:: Exercise directions ::
Please copy out the lines in the entries that contain "includes".

(Dataset entries)
*-*-*

Crystal; Case; Method; Remark; Result; experiment
product complex (PC) for the ligand exchange TiF4(g) + SiH(CH3)3(g) → TiHF3(g) + SiF(CH3)3(g); multiplicity: singlet; ωB97X-D3(BJ); -; "entropy with respect to the infinitely separated reactants (298 K, 1 bar) -134.4 J/(mol K); Hirshfeld group charge Q of the atoms originating from the first reactant -0.20 e"; -
gaseous Ga(GeH3)Cl2; name: dichloro(germyl)gallium; ωB97M-V//ωB97X-D3(BJ); -; root-mean-square radius of the excess electron's orbital at the optimized anion geometry 2.2 angstrom; -
dehydrated amorphous SiO2 with strained, exposed Si sites and 1.4 free OH/nm²; "C atom (in C5H7O2; bonded to 3 H and C; C-C 1.49 Å) of reacted acetylacetone (enol) (split into C5H7O2 (on Si) and H (on O)), surface coverage 0.69 nm⁻²"; PBEsol ΔSCF on r2SCAN+rVV10 geometries; "its lab check passed, but had no case like this; one small patch, and a learned potential made the glass; the surface is metastable, as it has a lower form; other products may be lower"; EB(C 1s) (adsorbate-free surface E_vac = 0, calibrated to one experimental line) 291.02 eV; -
isolated V⁰–Sr⁰ atom pair; energetically most favorable electronic state identified; scalar-relativistic r2SCAN; -; "ΔE from the lowest to the next-lowest electronic configuration found at R = 1.5 Å 0.08 eV; ΔE from the lowest to the next-lowest electronic configuration found at R = 1.6 Å 0.21 eV; ΔE from the lowest to the next-lowest electronic configuration found at R = 1.8 Å 0.70 eV; ΔE from the lowest to the next-lowest electronic configuration found at R = 2 Å 0.62 eV; ΔE from the lowest to the next-lowest electronic configuration found at R = 2.2 Å 0.41 eV; ΔE from the lowest to the next-lowest electronic configuration found at R = 2.4 Å 0.34 eV"; -
elemental silicon; substitutional As dopant (As_Si); DD-RSH-CAM; "a less sure level; may be too deep; this method missed its lab check"; "(+/0) defect level above the top of the valence band 1.04 eV; (+/0) defect level below the bottom of the conduction band 0.05 eV"; "Si (Fd-3m): defect level below the conduction band 53.7 meV, or 0.0537 eV (for As, donor, substitutional); Si (diamond, Fd-3m): defect level below the conduction band 0.054 eV (for As, donor)"
H-covered Si(001)-2×1; "reaction BCl3(g) + H* → BCl2* + HCl(g) (exchange with a surface group; the two bonds swap partners) at a surface Ge atom next to Ge, 2.36 nm² cell"; r2SCAN+rVV10; -; "ZPE shift of the forward reaction barrier, from the adsorbed state -0.07 eV; ZPE contribution to the saddle-point energy relative to the separated reactants -0.06 eV; change in the pre-reaction adsorption energy on including ZPE 0.01 eV; change in the reaction energy on including ZPE, for separated reactants going to separated products -0.04 eV"; -
single Co adatom on the Cu(100) surface whose outermost layer is one-quarter Ni; -; transition-state theory on PBEsol with r2SCAN+rVV10's prefactor; "not checked against measurements; the added element's arrangement is assumed; the prefactor is assumed, and may be tenfold off"; "kex per path, adatom ↔ surface atom (T = 25 °C) 0.0086 s⁻¹; kex per path, adatom ↔ surface atom (T = 100 °C) 7.6 s⁻¹; kex per path, adatom ↔ surface atom (T = 250 °C) 17000 s⁻¹; kex per path, adatom ↔ surface atom (T = 400 °C) 1.3e+06 s⁻¹"; -
β-Si3N4(0001) covered with NH2 (6.0 nm⁻²) and NH (6.0 nm⁻²); "band of the bend of NH bonded to two Si (the lower in wavenumber of 2 such; one mode per cell) at the reacting site after the step N-H* + MoF6 → N-MoF5* + HF, 1.5 nm² per periodic cell"; r2SCAN+rVV10; "such values missed their lab check in r2SCAN+rVV10; the product may have lower forms"; harmonic wavenumber 743 cm-1; -
gas-phase dissociation TiCl3(OMe) → TiCl3 + OCH3; -; PBE0-D3(BJ)//ωB97X-D3(BJ); not checked against measurements; bond dissociation energy at 0 K 3.88 eV; -
clean C54-TiSi2(001); "reaction EtOH → OEt* + H* (by O-H scission; EtOH = ethanol), in-plane cell area 1.57 nm²"; rev-vdW-DF2//r2SCAN+rVV10; "not checked against measurements; other bonds change too; the slab has a lower form"; ΔE_rxn (separated reactants → adsorbed products) -1.89 eV; -
an O vacancy with added N near the interface of amorphous SiO2 on amorphous InGaZnO4; 0.8 Å into the amorphous InGaZnO4 from interface 1; r2SCAN meta-GGA; "one site in one model; shallow levels aren't counted; the passivant doesn't stay bonded at the defect; includes a wider rearrangement of the stack; its depth differs with its charge"; "stable charge state at the VBM of amorphous InGaZnO4 4 e; thermodynamically stable charge state for EF at the a-InGaZnO4 CBM -1 e"; -
a-InGaZnO (In:Ga:Zn = 4:1:1); "O atom (neighbours Zn at 1.94 Å (which has 5 O), In at 2.04 Å (6 O), In at 2.05 Å (5 O); 3.16 Å from the defect) at an O vacancy (charge 0; the missing O was bonded to 3 In and 1 Zn; nearest metals In at 1.9 Å, In at 2.0 Å, In at 2.4 Å, Zn at 2.7 Å and Ga at 3.6 Å), spectral broadening 1 eV, measured ZnO peak used as the energy calibration standard"; r2SCAN with a full core hole; "such values missed their lab check; a learned potential made the glass; it may ionize in a larger cell"; "onset energy of the oxygen K-edge NEXAFS spectrum at the 0.25 Mb level 531.33 eV; centroid energy of the O K-edge absorption spectrum between 528 and 548 eV 538.62 eV; X-ray absorption peak energy Ep (O K edge, 1st of 4 peaks) 533.3 eV; O K-edge absorption peak energy (2nd of 4 peaks) 536.4 eV; O K-edge XANES peak position (peak 3 of 4) 539.3 eV; position of the 4th of 4 absorption peaks at the O K edge 543.2 eV"; -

Crystal  Symmetry  System  Theory  Remark  γ_surf [J m-2]
MgHfSn2  R-3m  (10-10) surface, 8.6 Å film  r2SCAN+SOC  doubtful: it includes the strain energy of another functional's geometry  0.9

Simulation summary

In2AlSb3 (space group I-4m2, tetragonal) / r²SCAN / cell volume per atom: 33.2 Å^3/atom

DFT results

ordered Si₀.₅Ge₀.₅ (R3m, #160), (112̄0)-oriented surface, 13.9 Å film, hydrogen-capped by PBE => slab thickness between the outermost non-H nuclei 11.92 Å, closest contact distance among atoms other than hydrogen 2.363 Å
Si-I, (110)-oriented surface, 3.8 Å film, hydrogen-capped by PBEsol => slab thickness between the outermost non-H nuclei 1.891 Å, closest contact distance among atoms other than hydrogen 2.340 Å
alpha-Ge, (001)-oriented surface, 18.7 Å film, hydrogen-capped by PBE => slab thickness between the outermost non-H nuclei 17.11 Å, closest contact distance among atoms other than hydrogen 2.469 Å
ordered Sn₀.₅Ge₀.₅ (P3m1, #156), (112̄0)-oriented surface, 8.6 Å film, hydrogen-capped by PBEsol => slab thickness between the outermost non-H nuclei 6.891 Å, closest contact distance among atoms other than hydrogen 2.464 Å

## Cu16AgLi (space group #12)
GFN1-xTB (tight binding) results
excess enthalpy over a mechanical mixture of I4/mmm LiCu8 and I4/mmm AgCu8: -3.286 meV per atom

Simulation summary

V5GaGe2 [C2/c], neutral Ge-on-Ga antisite, 32-atom cell, from the pure elements
functional: PBEsol
formation enthalpy: -0.43 eV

Calculations on a PtSi$_2$(110) slab (Pnnm) (12.3 Å film) with r2SCAN yield a mean distance to the nearest neighbour of 2.402 Å, a distance between the film's outermost nuclei of 10.66 Å and a shortest distance between two atoms of 2.331 Å.
With r2SCAN, we obtain for an Y$_2$Ni$_2$Sn(010) slab (Immm) (8.3 Å film) a mean distance to the nearest neighbour of 2.592 Å, a distance between the film's outermost nuclei of 7.290 Å and a shortest distance between two atoms of 2.203 Å.
Calculations on an Y$_2$NiGe$_6$(010) slab (Amm2) (4.0 Å film) with r2SCAN yield a mean distance to the nearest neighbour of 2.506 Å, a distance between the film's outermost nuclei of 3.435 Å and a shortest distance between two atoms of 2.293 Å.
With r2SCAN, we obtain for a Pt$_2$B(010) slab (Fddd) (6.4 Å film) a mean distance to the nearest neighbour of 2.123 Å, a distance between the film's outermost nuclei of 4.684 Å and a shortest distance between two atoms of 2.070 Å.
With PBEsol, we obtain for an Ag$_4$In$_5$(100) slab (C2/m) (15.0 Å film) a mean distance to the nearest neighbour of 2.835 Å, a distance between the film's outermost nuclei of 15.11 Å and a shortest distance between two atoms of 2.750 Å.
With r2SCAN, we obtain for a MgAg$_3$(0001) slab (P6$_3$/mmc) (4.7 Å film) a mean distance to the nearest neighbour of 2.874 Å, a distance between the film's outermost nuclei of 2.344 Å and a shortest distance between two atoms of 2.874 Å.
With r2SCAN, we obtain for the (0001) surface of Rh2Pd3 (R-3m) (11.1 Å film) a mean distance to the nearest neighbour of 2.702 Å, a distance between the film's outermost nuclei of 8.901 Å and a shortest distance between two atoms of 2.694 Å.
Calculations on a (001)-oriented slab of La$_8$PdSn$_2$ (about 13 Å thick (on the ordered crystal's own axes), with Sc for the outermost La) with PBEsol yield a mean distance to the nearest neighbour of 3.029 Å, a height between the outermost atoms of 11.14 Å and a distance from a replaced site to the nearest atom of the rest of the film of 2.523 Å.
A: The core-level O 1s binding-energy shift (relative to its element's mean in the defect-free film) is 1.31 eV.

Task: estimate the HSE06 ΔSCF on r²SCAN geometries result for an O atom (neighbours Ga at 1.84 Å (which has 4 O), Ga at 1.88 Å (5 O), Ga at 1.95 Å (3 O); 3.14 Å from the defect) at an O vacancy holding one H (charge -1; as H on metal; the missing O was bonded to 3 Ga; nearest metals Ga at 1.6 Å, Ga at 1.6 Å, Ga at 2.1 Å, Ga at 3.3 Å and Ga at 3.4 Å) in Ga2O3 (amorphous) (remark: not checked against measurements; a learned potential made the glass; metals trap two of the electrons, and in HSE06 such forms are almost never as stable as charge +1; without the cell's charged background, about 0.2 eV higher per unit of positive charge).
Answer: core-level O 1s binding-energy shift (relative to its element's mean in the defect-free film) 0.43 eV

Q: What does r²SCAN ΔSCF on HSE06 geometries give for an O atom (bonded to 2 Al at 1.73 to 1.78 Å and 1 Zn at 2.10 Å; 2.6 Å from the defect's centre; 0.2 Å into the amorphous InGaZn4O7 from the interface) at C on O's site with added H (charge -1; 1.6 Å into the amorphous InGaZn4O7 from the interface) in a stack of bilayer of a-Al2O3 on top of a-InGaZn4O7 (remark: atoms' shifts narrowly missed their lab check; one small model of the interface; a lower structure may be missing)?
A: The core-level O 1s binding-energy shift (relative to the same atom without the defect) is -0.67 eV.

Q: What does LAK ΔSCF on r²SCAN geometries give for an O atom (neighbours Zn at 2.06 Å (which has 4 O), In at 2.11 Å (5 O), In at 2.13 Å (5 O), In at 2.15 Å (6 O); 2.65 Å from the defect) at an O vacancy holding one H (charge +1; as H on metal; the missing O was bonded to 3 In and 1 Zn; nearest metals Zn at 2.0 Å, In at 2.2 Å, In at 2.2 Å, In at 2.7 Å and Zn at 3.3 Å) in a-InZnO (In:Zn = 1:1) (remark: not checked against measurements; a learned potential made the glass; without the cell's charged background, about 0.2 eV higher per unit of positive charge)?
A: The core-level O 1s binding-energy shift (relative to its element's mean in the defect-free film) is 0.31 eV.

Q: What does HSE06 ΔSCF give for an O atom (bonded to 2 Si at 1.61 to 1.63 Å with an angle of 143°; 4.8 Å from the defect's centre; 3.2 Å into the amorphous SiO2 from the interface at the Ga face (0001) of GaN) at an O vacancy (charge 0; 1.2 Å into the amorphous SiO2 from the interface at the Ga face (0001) of GaN) in a stack of polar-oriented GaN with SiO2 overlayers (remark: atoms' shifts narrowly missed their lab check; one small model of the interface)?
A: The core-level O 1s binding-energy shift (relative to the mean line inside the amorphous SiO2 without the defect) is -0.18 eV.

Task: estimate the r²SCAN ΔSCF result for an O atom (neighbours Zn at 1.91 Å (which has 3 O), Zn at 1.97 Å (4 O), In at 2.15 Å (5 O), Zn at 2.19 Å (5 O)) in a-InGaZnO (In:Ga:Zn = 2:1:1) (pristine, quenched model 7) (remark: not checked against measurements; a learned potential made the glass).
Answer: core-level O 1s binding-energy shift (relative to its element's mean in the defect-free film) 0.19 eV

Task: estimate the LAK ΔSCF on r²SCAN geometries result for an O atom (neighbours Ga at 1.85 Å (which has 4 O), Zn at 1.98 Å (4 O), Zn at 2.00 Å (4 O), Zn at 2.29 Å (4 O); 2.15 Å from the defect) at an O vacancy (charge +2; the missing O was bonded to 1 Ga and 2 Zn; nearest metals Zn at 1.9 Å, Zn at 2.0 Å, Ga at 2.2 Å, Zn at 3.3 Å and Ga at 3.5 Å) in amorphous InGaZnO4 of low density (5.24 g/cm³) (remark: not checked against measurements; a learned potential made the glass; without the cell's charged background, about 0.2 eV higher per unit of positive charge).
Answer: core-level O 1s binding-energy shift (relative to its element's mean in the defect-free film) 0.80 eV

Q: What does r²SCAN ΔSCF on HSE06 geometries give for an O atom (bonded to 1 Si at 1.64 Å and 1 As at 1.80 Å with an angle of 134°; bonded to the added As; 1.9 Å into the amorphous SiO2 from the interface) at a Si dangling bond (backed by three O) with As in place of the Si (charge 0; 3.0 Å into the amorphous SiO2 from the interface) in a stack of SiO2 film on the Si(001) substrate (remark: atoms' shifts narrowly missed their lab check; one small model of the interface)?
A: The core-level O 1s binding-energy shift (relative to the mean line inside the amorphous SiO2 without the defect) is -1.15 eV.

Task: estimate the HSE06 ΔSCF on r²SCAN geometries result for an O atom (of a hydroxyl; neighbours Zn at 2.08 Å (which has 5 O), In at 2.27 Å (6 O), In at 2.31 Å (4 O); H at 0.976 Å; 0.98 Å from the defect) at interstitial H (charge -1; as a hydroxyl; nearest metals Zn at 2.3 Å, In at 2.4 Å, In at 2.7 Å, In at 2.8 Å and In at 3.0 Å) in a-InGaZnO (In:Ga:Zn = 3:1:2) (remark: a learned potential made the glass; metals trap two of the electrons, and in HSE06 such forms are almost never as stable as charge +1; includes a lasting rearrangement of the glass; without the cell's charged background, about 0.2 eV higher per unit of positive charge).
Answer: core-level O 1s binding-energy shift (relative to its element's mean in the defect-free film) 1.80 eV

Task: estimate the r²SCAN ΔSCF on HSE06+D3(BJ) geometries result for an O atom (bonded to 3 Hf at 1.96 to 2.19 Å; 2.3 Å from the defect's centre; 1.7 Å into the amorphous HfO2 from the interface) at an O vacancy (charge +2; 2.1 Å into the amorphous HfO2 from the interface) in a stack of amorphous HfO2 on single-layer MoS2 (remark: atoms' shifts narrowly missed their lab check; one small model of the interface).
Answer: core-level O 1s binding-energy shift (relative to the same atom without the defect) 1.07 eV

Q: What does PBEsol ΔSCF on r²SCAN+rVV10 geometries give for an O atom (bonded to H and C, and to Ru of the surface; donating an H bond to O) of intact adsorbed acetylacetone (enol) on bare Ru(0001) surface (θ = 0.99 nm⁻²) (remark: not checked against measurements)?
A: The core-level O 1s binding-energy shift (relative to O bonded to H and C in gaseous Hacac, after adding the adsorbate-free surface's work function) is -0.85 eV.

Q: What does r²SCAN ΔSCF on HSE06 geometries give for an O atom (bonded to 1 H at 0.97 Å, 1 Hf at 2.08 Å and 1 Zr at 2.20 Å; bonded to the added H; 3.2 Å into the orthorhombic Hf0.5Zr0.5O2 from the interface) at interstitial H (charge +1; 2.2 Å into the orthorhombic Hf0.5Zr0.5O2 from the interface) in a stack of orthorhombic Hf0.5Zr0.5O2(100)/amorphous SiO2 stack (remark: atoms' shifts narrowly missed their lab check; one small model of the interface; the alloy is an ordered stand-in)?
A: The core-level O 1s binding-energy shift (relative to the mean line inside the orthorhombic Hf0.5Zr0.5O2 without the defect) is 1.44 eV.

Task: estimate the r²SCAN ΔSCF result for an O atom (neighbours Ga at 1.83 Å (which has 4 O), Ga at 1.95 Å (5 O), In at 2.21 Å (6 O); 3.92 Å from the defect) at an O vacancy (charge 0; the missing O was bonded to 2 In, 1 Ga and 1 Zn; nearest metals Zn at 1.5 Å, In at 1.9 Å, Ga at 2.5 Å, In at 2.6 Å and Zn at 3.1 Å) in a-InGaZnO (In:Ga:Zn = 2:1:2) (remark: not checked against measurements; a learned potential made the glass).

Calculated properties

Ti$_2$Cu$_3$Ag (P-6m2) by HSE → longitudinal acoustic velocity (polycrystalline average) 5.055 km s⁻¹, polycrystalline transverse sound velocity 2.559 km s⁻¹, θ$_D$ from elastic constants 352.4 K
MgYPdAu (F-43m) by SevenNet-l3i5 (machine-learned potential) → longitudinal acoustic velocity (polycrystalline average) 3.223 km s⁻¹, polycrystalline transverse sound velocity 0.714 km s⁻¹, θ$_D$ from elastic constants 89.15 K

*-*-*

:: Result below ::
an O vacancy with added N near the interface of amorphous SiO2 on amorphous InGaZnO4; 0.8 Å into the amorphous InGaZnO4 from interface 1; r2SCAN meta-GGA; "one site in one model; shallow levels aren't counted; the passivant doesn't stay bonded at the defect; includes a wider rearrangement of the stack; its depth differs with its charge"; "stable charge state at the VBM of amorphous InGaZnO4 4 e; thermodynamically stable charge state for EF at the a-InGaZnO4 CBM -1 e"; -
MgHfSn2  R-3m  (10-10) surface, 8.6 Å film  r2SCAN+SOC  doubtful: it includes the strain energy of another functional's geometry  0.9
Task: estimate the HSE06 ΔSCF on r²SCAN geometries result for an O atom (of a hydroxyl; neighbours Zn at 2.08 Å (which has 5 O), In at 2.27 Å (6 O), In at 2.31 Å (4 O); H at 0.976 Å; 0.98 Å from the defect) at interstitial H (charge -1; as a hydroxyl; nearest metals Zn at 2.3 Å, In at 2.4 Å, In at 2.7 Å, In at 2.8 Å and In at 3.0 Å) in a-InGaZnO (In:Ga:Zn = 3:1:2) (remark: a learned potential made the glass; metals trap two of the electrons, and in HSE06 such forms are almost never as stable as charge +1; includes a lasting rearrangement of the glass; without the cell's charged background, about 0.2 eV higher per unit of positive charge).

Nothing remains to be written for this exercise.